Exercise instructions —
Beginning with the line that contains "log10 of the reactive" in the material below, print each line exactly until the line that contains "b-axis lattice constant: 5.034 Å" has been printed, then stop.

....

Computed values

Formula & Space group & System & experiment & Method & Remark & Result \\
\hline
Co & Fd$\bar{3}$m, no. 227 & (001) surface plane, t$_{film}$ = 7.6 Å & - & DFT-PBE & - & net magnetization 1.80 μ_B/atom \\
TaNb3N4 & C2 & neutral Ta vacancy, 32-atom cell & - & DFT-PBEsol & - & average outward relaxation of the first-neighbor shell around the defect 0.134 Å; largest displacement of a host atom 0.171 Å \\
CoSe & P$\bar{3}$m1, no. 164 & Co-site Cu (CuCo), on 1 of 18 sublattice sites & - & DFT-PBEsol & - & average DOS within approximately ±0.4 eV of the Fermi level 0.878 states/eV per atom; spin polarization around the Fermi energy -1.15 %; net spin magnetisation per cell 1.37 μ_B; maximum local spin moment 0.480 μ_B \\
CdHgTe$_2$ & P3m1, no. 156 & (11$\bar{2}$0) surface plane, t$_{film}$ = 6.9 Å & - & HSEsol & - & theoretical smallest direct gap 2.054 eV \\
ZrVF$_6$ & I4/mmm, no. 139 & - & - & LDA+U & - & maximum local spin moment 2.658 μ_B \\
hexagonal CdTe & - & (10$\bar{1}$0) surface plane, t$_{film}$ = 16.2 Å & CdTe (F-43m): electron affinity = 4.4 eV (approximate value) & DFT-HSE06 & - & CBM depth below vacuum 3.94 eV \\
Hf$_2$Ti$_2$CN$_3$ & Pmm2, no. 25 & neutral Hf vacancy defect (VHf) (site 1 of 2), 32-atom simulation cell, with respect to the elemental phases & - & DFT-PBE & - & defect formation enthalpy ΔH$_f$ 4.43 eV \\
Ti$_2$Mo$_2$CN & I$\bar{4}$m2, no. 119 & N-site B (BN), on 1 of 5 sublattice sites & - & DFT-PBEsol & - & cell parameter a 4.218 Å; lattice parameter c 8.447 Å; mean distance between the dopant and its 6 nearest neighbours 2.143 Å; change in average atomic volume 1.189 % \\
MgZn2S3 & Cm & (010) surface, 17.2 Å film & - & optB88-vdW & - & ionization potential (IP) 6.07 eV \\
Pd$_{16}$SbPI$_2$ & I$\bar{4}$, no. 82 & - & - & DFT (LDA) & doubtful: it includes the strain energy of another functional's geometry & formation energy per atom -0.10 eV per atom \\
Hf$_2$ZrTiO$_8$ & I$\bar{4}$, no. 82 & - & - & LAK & doubtful: it includes the strain energy of another functional's geometry & formation energy referenced to the I41/a phases of HfZrO$_4$ and HfTiO$_4$ -1.887 meV/atom \\
CuS2 & Pa-3 & (001) surface, 5.7 Å film & - & DFT-PBEsol & - & average DOS within approximately ±0.2 eV of the Fermi level 0.836 states/eV per atom \\
HfGeO4 & I41/a & (001) surface, 10.4 Å film & - & DFT-PBE & doubtful: it includes the strain energy of another functional's geometry & specific surface energy 0.85 J/m² \\
NaFeAs & P4/nmm, no. 129 & neutral Na vacancy defect (VNa), 24-atom simulation cell, with respect to the elemental phases & - & DFT (LDA) & - & defect formation enthalpy ΔH$_f$ 1.03 eV \\
GeSb$_2$S$_2$Te$_2$ & R3m, no. 160 & Te-site Cl (ClTe) (6-fold site), 25% Cl substitution & - & rVV10 & - & cell parameter a 4.121 Å; lattice parameter c 39.74 Å; mean distance between the dopant and its 6 nearest neighbours 3.117 Å; change in average atomic volume -1.623 % \\
cubic LaH$_2$ & - & (111) surface plane, t$_{film}$ = 9.7 Å & - & DFT-PBEsol & - & average DOS within approximately ±0.2 eV of the Fermi level 0.220 states/eV per atom \\
Ga4TeSe3 & Cm & sheet, 1 layer & - & r²SCAN+D3(BJ) & doubtful & CBM depth below vacuum 3.79 eV \\
cubic GaAs & - & neutral As vacancy defect (VAs), 32 atoms per supercell & - & r²SCAN+D3(BJ) & doubtful & net spin magnetisation per cell 0.316 μ_B; maximum local spin moment 0.021 μ_B \\
Ta4N4SeS3 & I4mm & - & - & DFT-PBEsol & - & VRH shear modulus G 70.18 GPa; E$_{VRH}$ 190.0 GPa; ω$_{max}$(Γ) of the simulation cell 754.5 cm⁻¹; formation energy referenced to the P4/nmm phases of TaNS and TaNSe 8.360 meV/atom; Hill-averaged Poisson ratio 0.354; longitudinal sound velocity v$_l$ (polycrystalline) 5.490 km/s \\
TiNiSi2 & P4/mmm & Nb substituting for Ti, 1 in 8 & - & DFT-PBE & doubtful: it includes the strain energy of another functional's geometry & substitutional energy 0.57 eV \\
GaAl$_3$PAs$_3$ & R3m, no. 160 & (11$\bar{2}$0) surface plane, t$_{film}$ = 6.0 Å & - & DFT-PBE & - & ionization potential (IP) 5.37 eV \\
elpasolite Rb$_2$KCrF$_6$ & - & Cr-site Co (CoCr), on 1 of 4 sublattice sites & - & DFT-PBE & - & cell parameter a 8.975 Å; mean distance between the dopant and its 6 nearest neighbours 1.977 Å; change in average atomic volume 0.222 % \\
PbO & P4/nmm, no. 129 & ultrathin sheet, 1-layer-thick film & - & rVV10 & - & CBM depth below vacuum 2.25 eV \\
In2GaAl3P6 & Cm & - & - & DFT-PBE & doubtful & electron effective mass m* 0.33 m₀ \\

According to transition-state theory with Eckart tunneling on ωB97M-V//ωB97X-D3(BJ), the gas-phase oxidative addition Rh(MeCp) + H2O → RhH(MeCp)(OH) (remark: this method missed its lab check on rates; needs a change of spin, so may be far slower; may be far slower at low pressure) has a high-pressure-limit log₁₀(reaction efficiency per collision) on the singlet PES at 100 °C of -9.3, a high-pressure-limit log₁₀(reaction efficiency per collision) on the singlet PES at 200 °C of -8.4, a high-pressure-limit log₁₀(reaction efficiency per collision) on the singlet PES at 300 °C of -7.8 and a high-pressure-limit log₁₀(reaction efficiency per collision) on the singlet PES at 400 °C of -7.3. According to transition-state theory with Eckart tunneling on ωB97M-V//ωB97X-D3(BJ), the gas-phase silylation Si(CH3)3(N(CH3)2) + SiH4 → CH3Si(CH3)2SiH3 + HN(CH3)2 (remark: not checked against measurements) has a log10 of the fraction of collisions leading to reaction at 100 °C (high-pressure limit) of -31.5, a log10 of the fraction of collisions leading to reaction at 200 °C (high-pressure limit) of -25.8, a log10 of the fraction of collisions leading to reaction at 300 °C (high-pressure limit) of -22.0 and a log10 of the fraction of collisions leading to reaction at 400 °C (high-pressure limit) of -19.3. According to transition-state theory with Eckart tunneling on ωB97M-V//ωB97X-D3(BJ), the gas-phase reaction HfCpCl3 + Si(OCH3)(OSiH3)3 → Hf(CH3O)CpCl2 + SiCl(OSiH3)3 (second reactant: a molecular model of a methoxy group; surface modeled: silica) (remark: not checked against measurements; another of the model's groups binds in the highest saddle, which may lie too low) has a log10 of the fraction of collisions leading to reaction at 100 °C (high-pressure limit) of -14.7, a log10 of the fraction of collisions leading to reaction at 200 °C (high-pressure limit) of -13.6, a log10 of the fraction of collisions leading to reaction at 300 °C (high-pressure limit) of -12.8 and a log10 of the fraction of collisions leading to reaction at 400 °C (high-pressure limit) of -12.2. According to transition-state theory with Eckart tunneling on ωB97M-V//ωB97X-D3(BJ), the protonolysis reaction Pt(CH3)2(CO)2(g) + HCl(g) → Pt(CH3)Cl(CO)2(g) + CH4(g) (remark: this method missed its lab check on rates) has a log10 of the fraction of collisions leading to reaction at 100 °C (high-pressure limit) of -16.2, a log10 of the fraction of collisions leading to reaction at 200 °C (high-pressure limit) of -13.6, a log10 of the fraction of collisions leading to reaction at 300 °C (high-pressure limit) of -12.0 and a log10 of the fraction of collisions leading to reaction at 400 °C (high-pressure limit) of -10.7. According to transition-state theory on HSE06-D3(BJ)//r²SCAN+rVV10, the reaction N-H* + TaCl5 → N-TaCl4* + HCl on a-Si3N4 with an areal density of 4.3 per nm² for NH2 and 4.3 per nm² for NH (1.16 nm² cell, gas at 10 Pa) (remark: r2SCAN+rVV10 missed its lab check on sticking probabilities; its edge-sharing tetrahedra may be unusually reactive; one patch of a glass that a learned potential made; the slab has a lower form) has a log10 of the reaction probability at 250 °C of 0.0. According to transition-state theory with Eckart tunneling on ωB97M-V//ωB97X-D3(BJ), the gas-phase reaction MoOF4 + Si(OH)(CH3)(OSiH3)2 → Mo(OSi(CH3)(OSiH3)2)(OH)F4 (second reactant: a molecular model of a silanol beside a methyl; surface modeled: a low-k organosilicate) (remark: not checked against measurements) has a log10 of the fraction of collisions leading to reaction at 100 °C (high-pressure limit) of -18.4, a log10 of the fraction of collisions leading to reaction at 200 °C (high-pressure limit) of -16.1, a log10 of the fraction of collisions leading to reaction at 300 °C (high-pressure limit) of -14.6 and a log10 of the fraction of collisions leading to reaction at 400 °C (high-pressure limit) of -13.5. At the transition-state theory with Eckart tunneling on ωB97M-V//ωB97X-D3(BJ) level, the gas-phase reaction WF6 + Si(OSiH3)3 → WF5 + SiF(OSiH3)3 (second reactant: a molecular model of an E′ centre, which is a threefold Si with an unpaired electron; surface modeled: silica) (remark: not checked against measurements; overstated, as the saddle lies below the reactants; strong spin-orbit coupling is left out) shows a log10 of the fraction of collisions leading to reaction at 100 °C (high-pressure limit) of -4.3, a log10 of the fraction of collisions leading to reaction at 200 °C (high-pressure limit) of -4.3, a log10 of the fraction of collisions leading to reaction at 300 °C (high-pressure limit) of -4.3 and a log10 of the fraction of collisions leading to reaction at 400 °C (high-pressure limit) of -4.3. At the transition-state theory with Eckart tunneling on ωB97M-V//ωB97X-D3(BJ) level, the protonolysis reaction SiH2Cl2(g) + (CH3)3CNH2(g) → SiHCl2NHC(CH3)3(g) + H2(g) (remark: this method missed its lab check on rates) shows a log10 of the fraction of collisions leading to reaction at 100 °C (high-pressure limit) of -23.4, a log10 of the fraction of collisions leading to reaction at 200 °C (high-pressure limit) of -19.9, a log10 of the fraction of collisions leading to reaction at 300 °C (high-pressure limit) of -17.5 and a log10 of the fraction of collisions leading to reaction at 400 °C (high-pressure limit) of -15.8.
amorphous 1:3:2 indium-gallium-zinc oxide, Ga atom (bonded to 6 O; to 4 O without the defect; 3.89 Å from the defect) at an O vacancy (charge +2; the missing O was bonded to 1 In, 1 Ga and 1 Zn; nearest metals In at 2.2 Å, Ga at 2.5 Å, Zn at 2.7 Å, Zn at 3.0 Å and Ga at 3.8 Å)
functional: r2SCAN
remark: such values missed their lab check; a learned potential made the glass; includes a lasting rearrangement of the glass
⁷¹Ga quadrupolar coupling constant C_Q: 14.7 MHz
EFG asymmetry parameter η: 0.55

gas-phase dissociative electron attachment e⁻ + InMe(tBu) → In(tBu)⁻ + CH3
functional: CCSD(T)//ωB97X-D3(BJ)
remark: not checked against measurements
thermodynamic threshold (T = 0 K): 0.81 eV

the reaction BH3* → BH2* + H* on Mo(110) precovered with 1.7 (CH3)3CN per nm², 1.75 nm² cell
functional: harmonic transition-state theory on r²SCAN+rVV10//rev-vdW-DF2
remark: the same calculation in rev-vdW-DF2 missed its lab check on clean surfaces' barriers; any barrier to entering the layer is left out
log10 of the reactive uptake coefficient at 300 °C, excluding site blocking by the layer: 0.0

ZrO$_{2}$ (polar orthorhombic Pca2₁) doped with Al on 6.25% of the cation sublattice and charge-balanced by vacancies on 1.56% of O sites, (111) film at 0% biaxial strain, one quasi-random Zr30Al2O63 cell
functional: PBEsol
remark: not checked against measurements
lattice constant a: 5.246 Å
b-axis lattice constant: 5.034 Å
c-axis lattice parameter: 5.047 Å

Mo(C6H6) adsorbed on Si-terminated Mo3Si(110)
functional: rev-vdW-DF2
minimum bond length from adsorbed-species molybdenum to surface silicon: 2.59 Å
minimum Mo(ads)-Mo(surf) bond distance: 2.63 Å
maximum Mo–C bond distance in the adsorbate: 2.37 Å
longest carbon-carbon bond length in the adsorbate: 1.43 Å

hydroxylated m-ZrO$_{2}$(-111) with 4.5 bridging OH/nm², reaction O-H* + Ru(EtCp)2 → O-Ru(EtCp)* + EtCpH (Ru(EtCp)2 = bis(ethylcyclopentadienyl)ruthenium) at a full inhibitor layer of 3-hexyne (bound by hexyne + H* → C6H11*; 3.0 per nm²), less one molecule per cell,, 1.33 nm² cell, gas at 10 Pa
functional: transition-state theory on ωB97M-V//r²SCAN+rVV10
remark: not checked against measurements; the reference layer relaxed to a lower form; with estimated vibrations
Arrhenius activation energy at 250 °C, relative to the adsorbed state: 2.20 eV
log k (base 10, k in s⁻¹) for the surface reaction from the adsorbed state at 250 °C: -8.7
decadic logarithm of the reverse reaction rate constant, k in s⁻¹, at 250 °C: 12.0
E$_{a}$ for desorption of the gaseous product (Arrhenius, 250 °C): 1.17 eV
log10(k$_{des}$/s⁻¹) of the gaseous product at 250 °C: 8.6
log10 γ (γ = reaction probability per collision) at 250 °C: -22.1

gas-phase dissociative ionization e⁻ + Ir(NMe2)3 → Ir(NMe2)2 + NMe2⁺ + 2 e⁻
functional: B2GP-PLYP-D3(BJ)//ωB97X-D3(BJ)
remark: not checked against measurements; a ground state's spin is unsure; the ion is taken intact, though it has a lower isomer
thermodynamic threshold (T = 0 K): 11.96 eV

PbS in Fm-3m, cleavage on the (100) plane, cut between atomic planes 2.99 Å apart, with Pb and S outermost on both sides
functional: r2SCAN
remark: on a k-mesh that may miss the band edges
computed band-gap energy at an unrelaxed cleavage opening of 0.15 Å: 0.96 eV
computed band-gap energy at an unrelaxed cleavage opening of 0.3 Å: 0.97 eV
computed band-gap energy at an unrelaxed cleavage opening of 0.45 Å: 0.98 eV
computed band-gap energy at an unrelaxed cleavage opening of 0.6 Å: 1.00 eV
computed band-gap energy at an unrelaxed cleavage opening of 0.8 Å: 1.03 eV
computed band-gap energy at an unrelaxed cleavage opening of 1.05 Å: 1.07 eV

amorphous In-Ga-O with In:Ga = 1:5, Ga atom (bonded to 4 O at 1.81 to 1.86 Å), defect-free, quenched sample 1
functional: HSE06 on r²SCAN geometries
remark: such values missed their lab check; a learned potential made the glass
⁷¹Ga quadrupolar coupling constant C_Q: -20.4 MHz

alpha-Al$_{2}$O$_{3}$ in R-3c, no. 167, carbon–hydrogen defect pair ($\mathrm{C_{O}}$–$\mathrm{H_{i}}$), charge 0, spin 1/2, about C1 symmetry, nucleus: O with 4 Al at 1.86 to 1.99 Å, 2.81 Å from the atom with the most spin
functional: HSE06
PAW-sphere p spin population of the atom: 0.026 electrons

adsorbed CH$_{3}$C on the Si-terminated (112) surface of tetragonal MoSi$_{2}$, 1.24 nm² cell
functional: RPBE//rev-vdW-DF2
remark: not checked against measurements
E$_{form}$ per adsorbate (mean, 0.8 nm⁻², reference states CH$_{4}$(g), H$_{2}$(g)): 2.04 eV
E$_{form}$ per adsorbate (mean, 2.4 nm⁻², reference states CH$_{4}$(g), H$_{2}$(g)): 2.02 eV
E$_{form}$ per adsorbate (mean, 9.7 nm⁻², reference states CH$_{4}$(g), H$_{2}$(g)): 3.22 eV

clean tungsten (110) surface, reaction Hf(NEtMe)4 → C12H31HfN4* + H* (by C-H scission; Hf(NEtMe)4 = tetrakis(ethylmethylamido)hafnium) at a full inhibitor layer of butanethiol (bound by BuSH → C4H9* + S* + ½ H2; 2.7 per nm²), 1.48 nm² cell, gas at 10 Pa
functional: transition-state theory on r²SCAN+rVV10
remark: not checked against measurements; a product has no bond to the surface, and might desorb; assumes that the H is carried off; the inhibitors move aside, over an unknown barrier; with estimated vibrations
log10 of the net turnover frequency in s⁻¹ at 150 °C, neglecting competing reactions: -6.5
log10 of the net turnover frequency in s⁻¹ at 250 °C, neglecting competing reactions: -6.7
log10 of the net turnover frequency in s⁻¹ at 350 °C, neglecting competing reactions: -6.7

....

Completed exercise —
log10 of the reactive uptake coefficient at 300 °C, excluding site blocking by the layer: 0.0

ZrO$_{2}$ (polar orthorhombic Pca2₁) doped with Al on 6.25% of the cation sublattice and charge-balanced by vacancies on 1.56% of O sites, (111) film at 0% biaxial strain, one quasi-random Zr30Al2O63 cell
functional: PBEsol
remark: not checked against measurements
lattice constant a: 5.246 Å
b-axis lattice constant: 5.034 Å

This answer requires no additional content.